▸ BRIEF:
What you return must match every record word for word.

(Entries taken from a collection)
Content starts
1. alpha-tungstia (P4/nmm), Cu_i^0, 32-atom simulation cell: PBE theoretical energy of the lowest unoccupied state relative to the highest occupied state 0.000 eV
2. NaCl-type hafnium(IV) carbide(001) slab, 4.6 Å slab: LDA electronic DOS in a window of about ±0.2 eV centered on the Fermi energy 0.142 states/eV per atom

r2SCAN+rVV10 run on SnTaMoS6 in P3m1, at 3 GPa finished: cell volume per atom = 19 Å³/atom
HSE12+SOC run on monoclinic La8P4Se2S in C2/m, monoclinic, -0.8% uniaxial strain along [010] finished: calculated E_gap = 0.0 eV
MS1 run on BaSn2O3 in C2/c, at 2 GPa finished: strong-absorption edge at α = 10 × 10⁴ cm⁻¹ = 2.174 eV, spectral reflectance at 589 nm = 23.57 %, refractive index at a wavelength of 589 nm = 2.815, k (589 nm) = 0.422, refractive index at a wavelength of 193 nm = 1.632, k (193 nm) = 1.122
TASK run on tetragonal W3MoO12 in I4mm, tetragonal, +2.4% uniaxial strain along [100] finished: median of the optical transition energies = 5.191 eV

orthorhombic La6N3S4Br (Pnma, #62); r2SCAN; average partial charge on lanthanum by Bader partitioning 1.88 e; average partial charge on nitrogen by Bader partitioning -1.70 e; average partial charge on sulfur by Bader partitioning -1.35 e; average partial charge on bromine by Bader partitioning -0.76 e
Zr3Rh2Ag (P4/mmm); r2SCAN; CIELAB lightness L* 76; a* (CIELAB colour) 9; CIELAB yellow-blue coordinate b* 22; chroma C* 23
MoTiTe<sub>4</sub> in P4/mmm, tetragonal, +1.5% isotropic strain within the (001) plane; hybrid DFT (HSE06); net magnetization 0.54 μB per atom
CoAgNi in P3m1, -0.75% uniaxial strain along [0001]; rev-vdW-DF2 (remark: doubtful); net magnetization 0.00 μB per atom
CsGaRe2O6 in P4/mmm, +3.38% shear strain between [100] and [001]; DFT-PBEsol (remark: doubtful: the run may have ended in a false, metastable or unconverged electronic or spin state); net magnetization 0.01 μB per atom
EuCrSi<sub>3</sub> in P6<sub>3</sub>mc, hexagonal; PBE+U; net magnetization 0.00 μB per atom
cobalt in I-43m, cubic; DFT (LDA); net magnetization 1.56 μB per atom [experimental value: Co (hexagonal, P63/mmc): saturation moment per atom 1.715 μB (near 0 K)]
Li6TiMn2F18 in P-3m1; PBE+U; net magnetization 0.22 μB per atom
CoPdCu in P-3m1, trigonal, +0.75% isotropic strain within the (0001) plane; DFT-PBEsol; net magnetization 0.66 μB per atom
VAu<sub>4</sub> in I4/m, tetragonal, +2.4% isotropic strain within the (110) plane; DFT-PBEsol; net magnetization 0.39 μB per atom [experimental value: unstrained VAu4 (Ni4Mo type, I4/m): saturation moment per atom 0.184 μB]
MnFeNi<sub>6</sub> in P4/mmm, tetragonal, uniaxial [001] strain of +2%; DFT (LDA); net magnetization 1.14 μB per atom
cobalt aluminide in R-3m, rhombohedral; LDA (VWN); net magnetization 0.18 μB per atom
LiYVO<sub>4</sub> in P4/nmm, tetragonal; PBE+U; net magnetization 0.00 μB per atom
Gd<sub>6</sub>Ti<sub>2</sub>B<sub>5</sub> in R-3m, rhombohedral; PBE+U; net magnetization 3.58 μB per atom
VAg<sub>3</sub> in Pm-3m, cubic, +1% [111] uniaxial strain, lateral dimensions fixed; DFT-PBE; net magnetization 0.90 μB per atom
NiCuAl in F-43m, cubic, keeping the PtCuAl lattice; DFT-PBEsol; net magnetization 0.00 μB per atom
VO2 in P42/mnm, on the lattice of SnO2; DFT (LDA); net magnetization 0.33 μB per atom
cobalt monogermanide in R-3m, rhombohedral, +1% isotropic strain within the (11-20) plane; LDA (VWN); net magnetization 0.00 μB per atom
Content ends
▸ RESULT OF THIS EXERCISE:
1. alpha-tungstia (P4/nmm), Cu_i^0, 32-atom simulation cell: PBE theoretical energy of the lowest unoccupied state relative to the highest occupied state 0.000 eV
2. NaCl-type hafnium(IV) carbide(001) slab, 4.6 Å slab: LDA electronic DOS in a window of about ±0.2 eV centered on the Fermi energy 0.142 states/eV per atom

r2SCAN+rVV10 run on SnTaMoS6 in P3m1, at 3 GPa finished: cell volume per atom = 19 Å³/atom
HSE12+SOC run on monoclinic La8P4Se2S in C2/m, monoclinic, -0.8% uniaxial strain along [010] finished: calculated E_gap = 0.0 eV
MS1 run on BaSn2O3 in C2/c, at 2 GPa finished: strong-absorption edge at α = 10 × 10⁴ cm⁻¹ = 2.174 eV, spectral reflectance at 589 nm = 23.57 %, refractive index at a wavelength of 589 nm = 2.815, k (589 nm) = 0.422, refractive index at a wavelength of 193 nm = 1.632, k (193 nm) = 1.122
TASK run on tetragonal W3MoO12 in I4mm, tetragonal, +2.4% uniaxial strain along [100] finished: median of the optical transition energies = 5.191 eV

orthorhombic La6N3S4Br (Pnma, #62); r2SCAN; average partial charge on lanthanum by Bader partitioning 1.88 e; average partial charge on nitrogen by Bader partitioning -1.70 e; average partial charge on sulfur by Bader partitioning -1.35 e; average partial charge on bromine by Bader partitioning -0.76 e
Zr3Rh2Ag (P4/mmm); r2SCAN; CIELAB lightness L* 76; a* (CIELAB colour) 9; CIELAB yellow-blue coordinate b* 22; chroma C* 23
MoTiTe<sub>4</sub> in P4/mmm, tetragonal, +1.5% isotropic strain within the (001) plane; hybrid DFT (HSE06); net magnetization 0.54 μB per atom
CoAgNi in P3m1, -0.75% uniaxial strain along [0001]; rev-vdW-DF2 (remark: doubtful); net magnetization 0.00 μB per atom
CsGaRe2O6 in P4/mmm, +3.38% shear strain between [100] and [001]; DFT-PBEsol (remark: doubtful: the run may have ended in a false, metastable or unconverged electronic or spin state); net magnetization 0.01 μB per atom
EuCrSi<sub>3</sub> in P6<sub>3</sub>mc, hexagonal; PBE+U; net magnetization 0.00 μB per atom
cobalt in I-43m, cubic; DFT (LDA); net magnetization 1.56 μB per atom [experimental value: Co (hexagonal, P63/mmc): saturation moment per atom 1.715 μB (near 0 K)]
Li6TiMn2F18 in P-3m1; PBE+U; net magnetization 0.22 μB per atom
CoPdCu in P-3m1, trigonal, +0.75% isotropic strain within the (0001) plane; DFT-PBEsol; net magnetization 0.66 μB per atom
VAu<sub>4</sub> in I4/m, tetragonal, +2.4% isotropic strain within the (110) plane; DFT-PBEsol; net magnetization 0.39 μB per atom [experimental value: unstrained VAu4 (Ni4Mo type, I4/m): saturation moment per atom 0.184 μB]
MnFeNi<sub>6</sub> in P4/mmm, tetragonal, uniaxial [001] strain of +2%; DFT (LDA); net magnetization 1.14 μB per atom
cobalt aluminide in R-3m, rhombohedral; LDA (VWN); net magnetization 0.18 μB per atom
LiYVO<sub>4</sub> in P4/nmm, tetragonal; PBE+U; net magnetization 0.00 μB per atom
Gd<sub>6</sub>Ti<sub>2</sub>B<sub>5</sub> in R-3m, rhombohedral; PBE+U; net magnetization 3.58 μB per atom
VAg<sub>3</sub> in Pm-3m, cubic, +1% [111] uniaxial strain, lateral dimensions fixed; DFT-PBE; net magnetization 0.90 μB per atom
NiCuAl in F-43m, cubic, keeping the PtCuAl lattice; DFT-PBEsol; net magnetization 0.00 μB per atom
VO2 in P42/mnm, on the lattice of SnO2; DFT (LDA); net magnetization 0.33 μB per atom
cobalt monogermanide in R-3m, rhombohedral, +1% isotropic strain within the (11-20) plane; LDA (VWN); net magnetization 0.00 μB per atom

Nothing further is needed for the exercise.